Copy out exactly the lines below that run from the one holding "A fitted model's" to the one holding "ML-r²SCAN+rVV10 gives the TiAl(101)/Si-terminated", keeping both of those lines and no others.

◆ MATERIAL TO PROCESS ◆

───

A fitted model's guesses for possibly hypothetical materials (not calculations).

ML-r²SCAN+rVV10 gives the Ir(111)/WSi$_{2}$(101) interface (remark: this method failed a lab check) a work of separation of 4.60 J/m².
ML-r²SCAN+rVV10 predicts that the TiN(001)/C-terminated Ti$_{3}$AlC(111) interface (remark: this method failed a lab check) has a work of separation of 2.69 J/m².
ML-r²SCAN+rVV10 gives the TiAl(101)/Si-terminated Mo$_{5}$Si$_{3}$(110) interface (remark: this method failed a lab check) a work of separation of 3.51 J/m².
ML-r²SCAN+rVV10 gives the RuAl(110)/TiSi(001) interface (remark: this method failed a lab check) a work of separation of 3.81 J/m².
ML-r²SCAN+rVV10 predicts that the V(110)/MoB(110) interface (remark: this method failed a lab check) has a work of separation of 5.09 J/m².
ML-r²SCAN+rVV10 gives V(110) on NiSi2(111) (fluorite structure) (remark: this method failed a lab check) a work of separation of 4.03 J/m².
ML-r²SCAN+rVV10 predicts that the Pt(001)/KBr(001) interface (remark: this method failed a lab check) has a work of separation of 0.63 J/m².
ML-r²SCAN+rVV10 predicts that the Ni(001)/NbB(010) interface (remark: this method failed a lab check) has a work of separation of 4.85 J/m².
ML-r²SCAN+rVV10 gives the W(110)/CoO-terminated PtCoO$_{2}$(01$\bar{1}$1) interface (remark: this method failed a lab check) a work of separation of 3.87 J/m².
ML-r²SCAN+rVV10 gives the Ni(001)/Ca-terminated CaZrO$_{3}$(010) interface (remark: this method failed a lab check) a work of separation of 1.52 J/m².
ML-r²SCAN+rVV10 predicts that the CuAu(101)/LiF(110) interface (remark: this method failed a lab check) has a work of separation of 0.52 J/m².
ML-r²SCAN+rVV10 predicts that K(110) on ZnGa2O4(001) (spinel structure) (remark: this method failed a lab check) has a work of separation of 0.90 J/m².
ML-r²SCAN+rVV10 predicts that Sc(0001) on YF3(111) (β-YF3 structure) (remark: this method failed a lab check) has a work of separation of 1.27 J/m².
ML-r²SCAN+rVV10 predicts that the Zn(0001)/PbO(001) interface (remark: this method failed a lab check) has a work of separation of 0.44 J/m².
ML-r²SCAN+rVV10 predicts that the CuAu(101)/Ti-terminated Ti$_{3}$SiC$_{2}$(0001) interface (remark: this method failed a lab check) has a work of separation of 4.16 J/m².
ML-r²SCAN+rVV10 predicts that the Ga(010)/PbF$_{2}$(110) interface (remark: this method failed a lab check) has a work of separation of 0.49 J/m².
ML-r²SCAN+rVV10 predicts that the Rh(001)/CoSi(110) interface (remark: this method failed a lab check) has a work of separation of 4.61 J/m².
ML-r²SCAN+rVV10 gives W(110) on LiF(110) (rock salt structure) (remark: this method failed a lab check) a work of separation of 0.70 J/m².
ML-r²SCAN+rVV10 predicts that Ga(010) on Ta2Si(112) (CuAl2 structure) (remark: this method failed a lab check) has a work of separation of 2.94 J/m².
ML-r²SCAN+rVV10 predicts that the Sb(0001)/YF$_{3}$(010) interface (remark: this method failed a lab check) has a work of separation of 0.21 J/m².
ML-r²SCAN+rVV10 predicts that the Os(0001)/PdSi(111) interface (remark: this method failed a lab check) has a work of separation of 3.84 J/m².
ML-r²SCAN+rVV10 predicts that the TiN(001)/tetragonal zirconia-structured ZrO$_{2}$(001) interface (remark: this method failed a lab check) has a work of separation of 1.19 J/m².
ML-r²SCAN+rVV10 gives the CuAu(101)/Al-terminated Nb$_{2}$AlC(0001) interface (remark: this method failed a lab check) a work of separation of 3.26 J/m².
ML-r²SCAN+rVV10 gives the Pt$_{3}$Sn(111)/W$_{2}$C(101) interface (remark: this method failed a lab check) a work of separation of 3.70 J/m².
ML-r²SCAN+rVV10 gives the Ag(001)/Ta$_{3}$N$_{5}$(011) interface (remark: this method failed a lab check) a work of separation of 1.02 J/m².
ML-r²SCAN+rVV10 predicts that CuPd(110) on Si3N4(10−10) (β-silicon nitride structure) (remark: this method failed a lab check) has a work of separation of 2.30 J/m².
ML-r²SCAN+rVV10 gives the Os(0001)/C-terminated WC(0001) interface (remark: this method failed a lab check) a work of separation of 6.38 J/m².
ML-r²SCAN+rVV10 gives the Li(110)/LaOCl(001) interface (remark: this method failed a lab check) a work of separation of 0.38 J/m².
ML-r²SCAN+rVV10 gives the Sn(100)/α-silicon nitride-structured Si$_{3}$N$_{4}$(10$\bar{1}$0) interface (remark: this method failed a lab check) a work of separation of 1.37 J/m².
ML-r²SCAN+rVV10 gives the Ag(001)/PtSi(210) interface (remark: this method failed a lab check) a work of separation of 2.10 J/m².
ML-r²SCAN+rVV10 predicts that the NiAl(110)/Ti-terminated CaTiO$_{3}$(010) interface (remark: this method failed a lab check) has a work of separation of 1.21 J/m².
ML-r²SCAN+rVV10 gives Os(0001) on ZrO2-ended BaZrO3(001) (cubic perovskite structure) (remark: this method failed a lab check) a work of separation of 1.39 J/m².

───

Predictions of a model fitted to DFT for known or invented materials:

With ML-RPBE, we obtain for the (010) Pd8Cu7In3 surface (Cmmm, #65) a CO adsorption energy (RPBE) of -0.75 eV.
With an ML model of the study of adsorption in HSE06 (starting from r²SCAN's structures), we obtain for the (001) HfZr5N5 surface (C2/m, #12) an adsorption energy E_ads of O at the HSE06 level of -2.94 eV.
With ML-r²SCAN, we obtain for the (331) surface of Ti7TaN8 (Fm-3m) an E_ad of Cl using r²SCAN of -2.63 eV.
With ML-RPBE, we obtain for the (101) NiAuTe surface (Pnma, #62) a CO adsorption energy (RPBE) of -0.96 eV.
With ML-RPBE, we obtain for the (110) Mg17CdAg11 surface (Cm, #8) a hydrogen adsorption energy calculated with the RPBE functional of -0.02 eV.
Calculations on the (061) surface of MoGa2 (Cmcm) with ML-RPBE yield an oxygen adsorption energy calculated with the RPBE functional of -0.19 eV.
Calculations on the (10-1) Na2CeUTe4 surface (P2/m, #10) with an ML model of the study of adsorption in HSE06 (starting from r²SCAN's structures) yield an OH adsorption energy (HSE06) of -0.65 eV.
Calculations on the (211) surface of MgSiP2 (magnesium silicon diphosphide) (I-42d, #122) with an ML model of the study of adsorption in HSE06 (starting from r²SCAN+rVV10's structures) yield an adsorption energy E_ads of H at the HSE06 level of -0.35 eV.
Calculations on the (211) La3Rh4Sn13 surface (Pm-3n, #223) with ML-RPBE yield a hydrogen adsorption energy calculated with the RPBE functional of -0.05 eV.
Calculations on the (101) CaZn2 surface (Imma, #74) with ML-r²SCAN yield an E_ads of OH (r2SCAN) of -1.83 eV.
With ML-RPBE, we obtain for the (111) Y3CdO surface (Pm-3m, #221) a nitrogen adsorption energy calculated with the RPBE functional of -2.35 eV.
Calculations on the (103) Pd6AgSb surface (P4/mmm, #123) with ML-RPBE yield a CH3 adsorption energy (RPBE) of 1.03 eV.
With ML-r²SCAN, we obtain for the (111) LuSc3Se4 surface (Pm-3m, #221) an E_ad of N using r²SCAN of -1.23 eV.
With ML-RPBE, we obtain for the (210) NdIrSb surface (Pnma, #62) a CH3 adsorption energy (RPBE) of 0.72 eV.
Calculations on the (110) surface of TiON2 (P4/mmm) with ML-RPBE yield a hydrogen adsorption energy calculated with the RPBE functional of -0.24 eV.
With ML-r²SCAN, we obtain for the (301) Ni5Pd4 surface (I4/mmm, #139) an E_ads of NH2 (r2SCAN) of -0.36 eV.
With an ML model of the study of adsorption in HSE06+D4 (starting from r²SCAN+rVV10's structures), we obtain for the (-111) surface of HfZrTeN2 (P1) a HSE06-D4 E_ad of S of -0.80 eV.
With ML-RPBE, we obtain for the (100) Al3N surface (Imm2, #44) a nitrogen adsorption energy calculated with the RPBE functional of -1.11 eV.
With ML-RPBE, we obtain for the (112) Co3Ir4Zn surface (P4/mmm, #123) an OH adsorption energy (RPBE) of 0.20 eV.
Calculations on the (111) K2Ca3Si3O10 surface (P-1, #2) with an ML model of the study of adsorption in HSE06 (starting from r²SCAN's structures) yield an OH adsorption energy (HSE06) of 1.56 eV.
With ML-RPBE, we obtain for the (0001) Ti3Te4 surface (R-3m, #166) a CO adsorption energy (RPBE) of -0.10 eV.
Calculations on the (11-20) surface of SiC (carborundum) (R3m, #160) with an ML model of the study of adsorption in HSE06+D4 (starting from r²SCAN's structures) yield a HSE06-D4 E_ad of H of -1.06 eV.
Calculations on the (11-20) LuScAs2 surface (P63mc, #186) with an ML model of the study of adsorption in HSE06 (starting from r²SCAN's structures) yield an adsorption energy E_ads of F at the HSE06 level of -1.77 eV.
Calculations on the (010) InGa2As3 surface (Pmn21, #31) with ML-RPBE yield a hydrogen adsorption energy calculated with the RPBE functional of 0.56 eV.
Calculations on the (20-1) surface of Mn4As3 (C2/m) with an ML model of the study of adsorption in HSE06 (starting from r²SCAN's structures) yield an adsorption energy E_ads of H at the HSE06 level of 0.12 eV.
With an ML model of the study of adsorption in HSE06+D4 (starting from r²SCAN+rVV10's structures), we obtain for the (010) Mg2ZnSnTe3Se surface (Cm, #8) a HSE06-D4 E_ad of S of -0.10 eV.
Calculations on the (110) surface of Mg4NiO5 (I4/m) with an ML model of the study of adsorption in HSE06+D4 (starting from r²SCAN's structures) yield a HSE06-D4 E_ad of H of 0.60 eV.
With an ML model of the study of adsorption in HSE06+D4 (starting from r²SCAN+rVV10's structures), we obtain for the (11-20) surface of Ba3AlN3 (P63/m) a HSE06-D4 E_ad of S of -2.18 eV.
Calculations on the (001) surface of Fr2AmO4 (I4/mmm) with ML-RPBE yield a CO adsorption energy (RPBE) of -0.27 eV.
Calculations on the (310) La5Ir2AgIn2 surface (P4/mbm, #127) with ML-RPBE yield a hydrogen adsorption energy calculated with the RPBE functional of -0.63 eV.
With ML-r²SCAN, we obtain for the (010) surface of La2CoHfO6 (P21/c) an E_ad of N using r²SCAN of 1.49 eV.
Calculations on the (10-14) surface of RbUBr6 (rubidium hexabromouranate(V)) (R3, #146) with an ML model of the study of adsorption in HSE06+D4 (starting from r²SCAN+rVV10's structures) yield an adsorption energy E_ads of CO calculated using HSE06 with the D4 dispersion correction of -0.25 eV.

───

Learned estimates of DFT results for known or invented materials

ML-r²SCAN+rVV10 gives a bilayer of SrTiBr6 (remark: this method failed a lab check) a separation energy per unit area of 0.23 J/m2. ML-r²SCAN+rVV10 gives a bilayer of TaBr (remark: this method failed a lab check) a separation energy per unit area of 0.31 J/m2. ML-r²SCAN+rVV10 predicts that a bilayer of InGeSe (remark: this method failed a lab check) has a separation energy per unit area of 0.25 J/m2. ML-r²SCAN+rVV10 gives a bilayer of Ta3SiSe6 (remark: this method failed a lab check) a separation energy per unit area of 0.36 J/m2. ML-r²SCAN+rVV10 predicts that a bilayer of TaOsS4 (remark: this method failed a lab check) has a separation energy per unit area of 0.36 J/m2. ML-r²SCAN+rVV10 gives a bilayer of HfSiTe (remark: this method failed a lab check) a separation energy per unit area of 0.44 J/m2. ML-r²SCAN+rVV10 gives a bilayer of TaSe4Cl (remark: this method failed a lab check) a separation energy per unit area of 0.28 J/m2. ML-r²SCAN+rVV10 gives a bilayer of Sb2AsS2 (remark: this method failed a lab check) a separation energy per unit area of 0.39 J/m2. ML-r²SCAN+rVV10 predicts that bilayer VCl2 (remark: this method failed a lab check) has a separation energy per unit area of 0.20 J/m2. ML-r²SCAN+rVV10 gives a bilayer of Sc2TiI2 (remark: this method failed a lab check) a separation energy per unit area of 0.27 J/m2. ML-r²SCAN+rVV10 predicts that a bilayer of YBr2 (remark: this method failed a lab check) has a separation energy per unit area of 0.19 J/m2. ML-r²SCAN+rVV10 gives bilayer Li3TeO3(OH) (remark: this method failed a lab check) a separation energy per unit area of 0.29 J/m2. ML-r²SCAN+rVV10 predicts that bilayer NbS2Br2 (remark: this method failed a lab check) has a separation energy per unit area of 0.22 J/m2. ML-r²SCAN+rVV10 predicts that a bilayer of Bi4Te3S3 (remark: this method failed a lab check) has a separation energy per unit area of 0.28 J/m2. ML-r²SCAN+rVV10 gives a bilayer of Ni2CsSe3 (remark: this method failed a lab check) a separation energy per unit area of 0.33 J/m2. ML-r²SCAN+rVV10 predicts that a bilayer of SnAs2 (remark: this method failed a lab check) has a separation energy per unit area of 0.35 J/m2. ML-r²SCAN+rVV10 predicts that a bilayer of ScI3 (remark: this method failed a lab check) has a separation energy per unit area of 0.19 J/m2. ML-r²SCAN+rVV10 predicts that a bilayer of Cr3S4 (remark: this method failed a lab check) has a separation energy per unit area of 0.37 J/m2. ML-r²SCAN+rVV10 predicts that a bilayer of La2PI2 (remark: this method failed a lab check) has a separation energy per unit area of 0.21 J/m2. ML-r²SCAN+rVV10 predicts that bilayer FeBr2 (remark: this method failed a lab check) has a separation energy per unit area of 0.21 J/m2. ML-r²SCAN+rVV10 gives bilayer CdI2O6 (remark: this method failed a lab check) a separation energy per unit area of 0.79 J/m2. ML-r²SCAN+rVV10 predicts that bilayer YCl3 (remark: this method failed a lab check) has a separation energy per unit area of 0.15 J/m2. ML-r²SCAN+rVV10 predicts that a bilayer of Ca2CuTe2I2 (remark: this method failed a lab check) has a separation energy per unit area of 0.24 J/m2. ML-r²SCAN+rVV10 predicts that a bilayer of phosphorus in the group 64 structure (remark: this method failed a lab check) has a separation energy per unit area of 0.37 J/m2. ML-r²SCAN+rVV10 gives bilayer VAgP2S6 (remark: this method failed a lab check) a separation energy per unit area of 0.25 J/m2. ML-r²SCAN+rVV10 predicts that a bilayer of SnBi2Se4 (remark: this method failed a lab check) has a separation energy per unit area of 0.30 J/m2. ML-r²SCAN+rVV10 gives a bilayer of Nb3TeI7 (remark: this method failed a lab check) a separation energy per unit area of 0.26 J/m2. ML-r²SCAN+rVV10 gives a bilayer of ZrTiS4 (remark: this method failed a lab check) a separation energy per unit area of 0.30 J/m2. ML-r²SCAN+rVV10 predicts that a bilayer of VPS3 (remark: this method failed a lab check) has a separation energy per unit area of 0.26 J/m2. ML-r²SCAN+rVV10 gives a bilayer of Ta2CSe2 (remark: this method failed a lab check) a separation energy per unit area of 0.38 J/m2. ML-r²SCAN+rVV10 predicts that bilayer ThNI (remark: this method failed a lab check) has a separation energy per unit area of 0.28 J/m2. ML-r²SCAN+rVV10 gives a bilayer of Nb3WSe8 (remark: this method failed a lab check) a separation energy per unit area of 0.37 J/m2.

───

◆ RESULT BELOW ◆
A fitted model's guesses for possibly hypothetical materials (not calculations).

ML-r²SCAN+rVV10 gives the Ir(111)/WSi$_{2}$(101) interface (remark: this method failed a lab check) a work of separation of 4.60 J/m².
ML-r²SCAN+rVV10 predicts that the TiN(001)/C-terminated Ti$_{3}$AlC(111) interface (remark: this method failed a lab check) has a work of separation of 2.69 J/m².
ML-r²SCAN+rVV10 gives the TiAl(101)/Si-terminated Mo$_{5}$Si$_{3}$(110) interface (remark: this method failed a lab check) a work of separation of 3.51 J/m².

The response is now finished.